■ What you will do ■
Each line of the data below from the one holding "ML-estimated r²SCAN+rVV10 run on rhombohedral" to the one holding "For reference, the", inclusive, is to be reproduced exactly; no other line belongs in the answer.

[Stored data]
======
Surrogate-model predictions

formula & theory & remark & W_sep [J/m2] \\
\hline
interface between Pt₃Sn(111) and anti-rutile-type Ti₂N(110) & ML-estimated r2SCAN+rVV10 & this method has passed no lab check, and failed one on pairs that react & 3.9 \\
I4/mmm Ba₂ZrO₄(001)/P2₁3 RuSi(100) & ML-estimated r2SCAN+rVV10 & - & 1.1 \\
P6₃/mmc Re(0001)/R3̄m Bi(011̄2) & ML-estimated r2SCAN+rVV10 & - & 2.5 \\
I4/mmm In(101)/R3̄ CrGeTe₃(0001) & ML-estimated r2SCAN+rVV10 & this method failed a lab check: work of separation & 0.4 \\
P6/mmm NbB2(10-11) on Cmcm CaAg(010) & ML-estimated r2SCAN+rVV10 & - & 1.9 \\
Pnma Fe₃C(110)/P6₃/mmc Tc(0001) & ML-estimated r2SCAN+rVV10 & - & 4.8 \\
Fm3̄m ZrO₂(110)/Imma BaPbO₃(121) & ML-estimated r2SCAN+rVV10 & - & 2 \\
interface between Nb(110) and rhombohedral perovskite-type LaAlO₃(112̄0) & ML-estimated r2SCAN+rVV10 & this method failed a lab check: a work of adhesion's change between two substrates & 2 \\
Fd3̄m Ge(100)/I4̄2d AgGaS₂(101) & ML-estimated r2SCAN+rVV10 & - & 1 \\
R3̄m Sb(0001)/P6/mmm MgB₂(101̄1) & ML-estimated r2SCAN+rVV10 & - & 0.8 \\
Im-3m Fe(110) on Pm-3n Nb3Sn(100) & ML-estimated r2SCAN+rVV10 & - & 3.9 \\
interface between Li(110) and rhombohedral oxyfluoride-type YOF(0001) & ML-estimated r2SCAN+rVV10 & this method failed a lab check: a work of adhesion's change between two substrates & 0.7 \\
Fd3̄m YRh₂(100)/Fm3̄m CaO(100) & ML-estimated r2SCAN+rVV10 & this method failed a lab check: work of separation & 1.1 \\
Fd3̄m Ti₂C(100)/Pm3̄m FeCo(110) & ML-estimated r2SCAN+rVV10 & - & 3.8 \\
C2/m CoGe(001) on Fm-3m VH2(111) & ML-estimated r2SCAN+rVV10 & - & 2.8 \\
P6/mmm YSi2(11-20) on Fm-3m Ir2P(111) & ML-estimated r2SCAN+rVV10 & - & 3.4 \\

Approximate values: calculated results with some random noise added.

The approximate DFT-HSE06 number for the binding energy (positive if they attract) (between neutral defects) of the F(O)–La(Zr) center in baddeleyite (zirconia) is 4.97 eV.
In this work, the lowest energy found relative to the nearest pair (charge 0, 3.96 Å apart) for the Sr(Zr)–V(O) center in monoclinic zirconia (P2_1/c, #14) at the approximate DFT-r2SCAN level is about 1.29 eV.
Here the segregation energy per defect for a Σ3(112) grain boundary in Mo with its tight atom taken out, in a 2-fold cell is given by approximate DFT-r2SCAN as -0.44 eV.
For AlGaSb2(001) covered by TiRe (remark: this method failed its lab check), we find the approximate r2SCAN with HSE06 band edges hole barrier to be 0.0 eV.
Question: For substitutional B on Ge site 2 of plane 2, with 2 Ge and 2 Si nearest neighbors, in sample 1 of an amorphous Ti0.62(Si,Ge)0.38 contact to Si0.5Ge0.5, what is the segregation energy from the bulk in approximate r2SCAN (VASP, unrelaxed, k points: 2)? Answer: about -0.1 eV.
The approximate r2SCAN+rVV10 with HSE06 band edges hole barrier from the lower sheet into the upper for 1L-bismuth telluride/1L-bismuth tellurochloride (remark: this method failed a lab check: barrier for holes) is about -1.0 eV.
Using approximate DFT-r2SCAN, we find that the segregation energy (from the interior of AlN) for Sn_Al or Sn_Ga at the AlN/GaN(0001) interface (2.85 x 10^14 cm^-2) is -0.3 eV.

Machine-learning estimates, not calculations

{"compound": "GdGaO3(001) [Pnma] deposited on Cu3TaSe4(110) [P-43m]", "method": "ML-r²SCAN+rVV10", "work of separation [J/m²]": 0.99}
{"compound": "CoSn(10-10) [P6/mmm] deposited on ThRh3(100) [Pm-3m]", "method": "ML-r²SCAN+rVV10", "work of separation [J/m²]": 3.94}
{"compound": "Pnma YCuS2(100) on P4/nmm BiOI(001)", "method": "ML-r²SCAN+rVV10", "work of separation [J/m²]": 0.28}
{"compound": "Gd2BiO2(001) [I4/mmm] deposited on Ti5Al2C3(0001) [R-3m]", "method": "ML-r²SCAN+rVV10", "work of separation [J/m²]": 3.42}
{"compound": "Fdd2 Y3Ge5(011) on P4/nmm SrTiN2(001)", "method": "ML-r²SCAN+rVV10", "remark": "this method failed a lab check: work of separation", "work of separation [J/m²]": 1.15}
{"compound": "Sb2S3(101) [Pnma] deposited on SiGe(110) [F-43m]", "method": "ML-r²SCAN+rVV10", "work of separation [J/m²]": 1.08}
{"compound": "ZrSi2(010) [Cmcm] deposited on SrZnF4(001) [I41/a]", "method": "ML-r²SCAN+rVV10", "remark": "this method failed a lab check: work of separation", "work of separation [J/m²]": 1.39}
{"compound": "ZrNi3(10-10) [P63/mmc] deposited on BaI2(100) [Pnma]", "method": "ML-r²SCAN+rVV10", "remark": "this method failed a lab check: work of separation", "work of separation [J/m²]": 0.88}
{"compound": "Fm-3m SrO(100) on P21 HfZrO4(001) [ferroelectric hafnia (100)]", "method": "ML-r²SCAN+rVV10", "work of separation [J/m²]": 1.41}
{"compound": "Ir4Si5(001) [P21/m] deposited on Mg(10-10) [P63/mmc]", "method": "ML-r²SCAN+rVV10", "work of separation [J/m²]": 2.33}
{"compound": "Ni(111) [Fm-3m] deposited on MoB(001) [I41/amd]", "method": "ML-r²SCAN+rVV10", "work of separation [J/m²]": 5.57}
{"compound": "TaB(010) [Cmcm] deposited on CuAlSe2(101) [I-42d]", "method": "ML-r²SCAN+rVV10", "remark": "this method failed a lab check: work of separation", "work of separation [J/m²]": 2.62}
{"compound": "LiI(100) [Fm-3m] deposited on Sc2O2S(0001) [P63/mmc]", "method": "ML-r²SCAN+rVV10", "work of separation [J/m²]": 0.33}
{"compound": "Ho(10-10) [P63/mmc] deposited on Nb3Au(100) [Pm-3n]", "method": "ML-r²SCAN+rVV10", "work of separation [J/m²]": 3.48}
{"compound": "Ga(010) deposited on fluorite-type CeO2(110)", "method": "ML-r²SCAN+rVV10", "remark": "this method failed a lab check: a work of adhesion's change between two substrates", "work of separation [J/m²]": 1.5}
{"compound": "Mo5Ge3(110) [I4/mcm] deposited on Si2CN4(100) [Aea2]", "method": "ML-r²SCAN+rVV10", "remark": "this method failed a lab check: work of separation", "work of separation [J/m²]": 2.26}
Machine-learning estimates, not calculations

| crystal | case | method | result |
|---|---|---|---|
| polar orthorhombic HfO2 | Al_Hf-Cu_i pair | ML-HSE06 | E_B (neutral) 5.12 eV |
| 4H-silicon carbide | Au substitutional on C neighboring a vanadium substitutional on Si | ML-estimated HSE06 hybrid DFT | binding energy (positive if they attract) (between neutral defects) 1.82 eV |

Estimates for ideal, clean interfaces

ML-estimated r²SCAN+rVV10 run on trigonal SiTe2(0001)/trigonal Co2AlSi2(01-11) finished: work of separation W_sep = 1.1 J m⁻²
ML-estimated r²SCAN+rVV10 run on cubic YB6(111)/cubic LaB6(111) finished: work of separation W_sep = 3.4 J m⁻²
ML-estimated r²SCAN+rVV10 run on Ti-terminated TiB2(0001)/Ta(110) interface (remark: this method has passed no lab check, and failed one on pairs that react) finished: work of separation W_sep = 5.2 J m⁻²
ML-estimated r²SCAN+rVV10 run on rhombohedral MoB2(10-14)/ε-Ni3N(0001) finished: work of separation W_sep = 4.2 J m⁻²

About these data: all values are estimated by a machine-learned model of the named method and are neither calculated nor measured. Some random noise has been added.

For Cr replacing In next to a Ni interstitial defect in cubic indium oxide, the estimated DFT-HSE06 E_bind (neutral defects, positive means attraction) is about 0.5 eV.
In the case of the Zr<sub>Zn</sub>–Ni<sub>Zn</sub> complex in cubic zinc telluride, the E<sub>bind</sub> for neutral pair from neutral constituents (> 0 is attractive) from estimated DFT-HSE06 is 1.49 eV.
If estimated DFT-HSE06 is used for interstitial platinum adjacent to interstitial gold (Pt_i–Au_i) in rutile TiO2 (P42/mnm, no. 136), the resulting complex binding energy (isolated defects minus complex) for neutral defects is 1.36 eV.
For reference, the estimated DFT-HSE06 binding energy E$_b$ (neutral pair from neutral constituents, positive means attraction) for a defect pair of a Re substitutional on Al and vanadium at an interstitial site in θ-Al$_2$O$_3$ is about 3.0 eV.
The estimated DFT-HSE06 data give the E$_{bind}$ (neutral pair from neutral constituents, isolated defects minus complex) for silicon-site boron paired with silicon-site chromium in zircon-type ZrSiO$_{4}$ as 1.85 eV.
Evaluating the binding energy (positive if they attract) (between neutral defects) for a cobalt–palladium defect pair (Co(i)–Pd(i)) in beta-Ga2O3 (C2/m) with estimated DFT-HSE06 gives 0.9 eV.
Turning to the H<sub>O</sub>-Nb<sub>i</sub> associate in rock-salt MgO, the estimated DFT-HSE06 E<sub>bind</sub> (neutral pair from neutral constituents, energy released on pairing) amounts to 4.1 eV.
Applied to Co on Ge's site next to Sn on Ge's site in alpha-quartz GeO2 (P3121), estimated DFT-HSE06 gives the binding energy (positive if they attract) (between neutral defects) as 1.3 eV.
In estimated DFT-HSE06, the binding energy of the complex (isolated defects minus complex) for neutral defects associated with an interstitial Sc atom next to an interstitial Pt atom in tetragonal ZrSiO₄ (No. 141) is 1.90 eV.
For a fluorine atom occupying an oxygen lattice site next to the tungsten interstitial in cuprite Cu2O, estimated DFT-HSE06 gives the binding energy (positive if they attract) (between neutral defects) as about 2.51 eV.

Machine-learning estimates, not calculations

We ran ML-estimated r2SCAN+rVV10 on SrSnO3(001) with a BiInO3(100) overlayer and found that its interfacial work of separation is 2.5 J/m^2. We ran ML-estimated r2SCAN+rVV10 on TaRuSb(100) with an Al(110) overlayer (remark: this method failed a lab check: work of separation) and found that its interfacial work of separation is 2.5 J/m^2. When PrOI(001) with a TiN(100) overlayer is calculated with ML-estimated r2SCAN+rVV10 (remark: this method failed a lab check: work of separation), the interfacial work of separation is 0.4 J/m^2. We ran ML-estimated r2SCAN+rVV10 on P63/mmc MoSe2(0001) on Fm-3m LiI(111) and found that its interfacial work of separation is 0.3 J/m^2. When P63/mmc Mo2GaC(0001) on Pm-3m NdCd(110) is calculated with ML-estimated r2SCAN+rVV10, the interfacial work of separation is 3.3 J/m^2. When Cmcm YGe(010) on P63/m Si3N4(10-10) is calculated with ML-estimated r2SCAN+rVV10 (remark: this method failed a lab check: work of separation), the interfacial work of separation is 2.5 J/m^2. When Rb2Te(111) with a HfS2(0001) overlayer is calculated with ML-estimated r2SCAN+rVV10, the interfacial work of separation is 0.3 J/m^2. We ran ML-estimated r2SCAN+rVV10 on R-3m Bi(01-15) on C2/m Ni3Sn4(20-1) and found that its interfacial work of separation is 1.2 J/m^2.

Estimated by a model fitted to DFT

compound & theory & remark & work of separation [J/m²] \\
\hline
P6_3/mmc NiSb(0001)/I4/m Ga2Te5(121) & ML-estimated r²SCAN+rVV10 & this method failed a lab check: work of separation & 2.1 \\
P6_3/mmc Mg(0001)/Fm-3m Rb2PbCl6(111) & ML-estimated r²SCAN+rVV10 & this method failed a lab check: work of separation & 1.7 \\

Calculated results with some random noise added

[approximate HSE06] CuAu-type GaInAs2, vacancy on the Ga sublattice, alloy with ordered site occupancy (remark: v_Ga can rearrange into a lower defect): charge-state transition level (2-/-) referenced to the VBM = 0.13 eV
[approximate HSE06] alpha-alumina [#167], Si–vacancy defect pair (Si_Al–V_Al) (remark: Si_Al–v_Al(+3) can rearrange into a lower defect; the host may rearrange around Si_Al–v_Al(+3); Si_Al–v_Al(+2) can rearrange into a lower defect; the host may rearrange around Si_Al–v_Al(+2); Si_Al–v_Al can rearrange into a lower defect): charge-state transition level (2+/3+) referenced to the VBM = -0.03 eV
[approximate HSE06] baddeleyite-type hafnium oxide, Al–Ta defect pair (Al_Hf–Ta_Hf): donor ionization energy (0/+) = 5.34 eV
[approximate HSE06] HZO [#7], Ga–N defect pair (Ga_Hf–N_O), alloy with ordered site occupancy (remark: Ga_Hf–N_O(-4) can rearrange into a lower defect; some electrons of Ga_Hf–N_O(-4) may be the host's own; the host may rearrange around Ga_Hf–N_O(-4)): charge-state transition level (4-/2-) referenced to the VBM = 5.66 eV
[approximate HSE06] zinc-blende cadmium telluride [#216], Na–P defect pair (Na_Cd–P_Te) (remark: the host may rearrange around Na_Cd–P_Te(+2); the host may rearrange around Na_Cd–P_Te(0); a lower state of Na_Cd–P_Te(0) may be missing): charge-state transition level (0/2+) referenced to the VBM = 0.22 eV
[approximate HSE06] IGZO [#10], Al–vacancy defect pair (Al_Zn–V_Ga), alloy with ordered site occupancy (remark: Al_Zn–v_Ga can rearrange into a lower defect; the host may rearrange around v_Ga(0); v_Ga can rearrange into a lower defect): pair binding energy (isolated defects minus complex) for neutral defects = 2.04 eV
[approximate HSE06] SiC [P63mc], N migration by the interstitial mechanism, 4H, charge -1: migration energy in the (0 0 1) plane = 2.79 eV
[approximate HSE06] zircon (ZrSiO4), F–vacancy defect pair (F_O–V_Zr): charge-state transition level (3-/-) referenced to the VBM = 1.66 eV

Estimated by a model fitted to DFT

surrogate r2SCAN+rVV10 predicts that P4/mmm FeNi(101) on P-1 Mg2V2O7(001) (remark: this method failed a lab check: work of separation) has a work of separation of 1.21 J/m².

Estimated by a model fitted to DFT

Compound; Functional; Remark; W_sep [J/m^2]
Ta(110)/B-terminated aluminium diboride-structured ScB2(0001); ML-estimated r²SCAN+rVV10; this method has passed no lab check, and failed one on pairs that react; 7.71
tetragonal IrO2(110)/tetragonal ZnIn2Te4(001); ML-estimated r²SCAN+rVV10; this method failed a lab check: work of separation; 1.38
cubic ZrN(100)/cubic Y2Ti2O7(100); ML-estimated r²SCAN+rVV10; this method failed a lab check: work of separation; 1.59
rhombohedral KLaO2(10-14)/rhombohedral MgTiO3(01-12); ML-estimated r²SCAN+rVV10; -; 1.86
cubic NbO(100)/cubic YPt2(100); ML-estimated r²SCAN+rVV10; -; 3.45
P4/nmm BaHBr(001) on I-42m Cu2CdSnTe4(001); ML-estimated r²SCAN+rVV10; -; 0.34
Fm-3m PtSn2(110) on P-3m1 Ag2F(01-11); ML-estimated r²SCAN+rVV10; -; 1.2
orthorhombic Ru2Si(010)/cubic Sr3BiN(110); ML-estimated r²SCAN+rVV10; this method failed a lab check: work of separation; 1.23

Surrogate-model predictions

compound & symmetry & case & method & result \\
\hline
zinc-blende CdTe & F-43m & Br on Te's site next to Cd on Te's site & ML-predicted HSE06 & E_b (neutral defects, > 0 is attractive) 0.3 eV \\
monoclinic zirconium oxide & - & Mn–P complex (Mn_Zr–P_Zr) & ML-estimated HSE06 & E_b (E_F = E_v + E_g/2, > 0 is attractive) 0.55 eV \\
hexagonal lanthanum(III) oxide & - & Nb–Zr complex (Nb_La–Zr_La) & surrogate HSE06 & E_b (Nb_La⁰ + Zr_La¹⁻ → (Nb_La–Zr_La)¹⁻, > 0 is attractive) 0.39 eV \\
baddeleyite-type hafnium dioxide & - & Mg–Ni complex (Mg_Hf–Ni_i) & ML-estimated HSE06 & E_b (Mg_Hf²⁻ + Ni_i⁰ → (Mg_Hf–Ni_i)²⁻, > 0 is attractive) 0.77 eV \\
hafnon (hafnium orthosilicate) & - & Cl–S complex (Cl_O–S_O) & estimated HSE06 & E_b (n-type limit, E_F = E_c, > 0 is attractive) 0.05 eV \\
zinc-blende indium(III) phosphide & F-43m & O–Ta complex (O_P–Ta_In) & surrogate HSE06 & E_b (O_P¹⁺ + Ta_In¹⁺ → (O_P–Ta_In)²⁺, > 0 is attractive) 0.09 eV \\
α-Al2O3 & R-3c & vacancy of Al next to a vacancy of Al & estimated HSE06 & E_b (Va_Al¹⁻ + Va_Al¹⁻ → (Va_Al–Va_Al)²⁻, > 0 is attractive) 1.07 eV \\
rhombohedral perovskite lanthanum aluminum oxide & - & As–N complex (As_La–N_i) & ML-estimated HSE06 & E_b (As_La²⁺ + N_i¹⁺ → (As_La–N_i)³⁺, > 0 is attractive) 1.01 eV \\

Machine-learning estimates, not calculations

Compound  Method  Remark  Work of separation [J/m²]
rhombohedral Ga2O3(0001) on cubic GaSb(100)  ML-predicted r²SCAN+rVV10  -  1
======
■ Exercise output ■
ML-estimated r²SCAN+rVV10 run on rhombohedral MoB2(10-14)/ε-Ni3N(0001) finished: work of separation W_sep = 4.2 J m⁻²

About these data: all values are estimated by a machine-learned model of the named method and are neither calculated nor measured. Some random noise has been added.

For Cr replacing In next to a Ni interstitial defect in cubic indium oxide, the estimated DFT-HSE06 E_bind (neutral defects, positive means attraction) is about 0.5 eV.
In the case of the Zr<sub>Zn</sub>–Ni<sub>Zn</sub> complex in cubic zinc telluride, the E<sub>bind</sub> for neutral pair from neutral constituents (> 0 is attractive) from estimated DFT-HSE06 is 1.49 eV.
If estimated DFT-HSE06 is used for interstitial platinum adjacent to interstitial gold (Pt_i–Au_i) in rutile TiO2 (P42/mnm, no. 136), the resulting complex binding energy (isolated defects minus complex) for neutral defects is 1.36 eV.
For reference, the estimated DFT-HSE06 binding energy E$_b$ (neutral pair from neutral constituents, positive means attraction) for a defect pair of a Re substitutional on Al and vanadium at an interstitial site in θ-Al$_2$O$_3$ is about 3.0 eV.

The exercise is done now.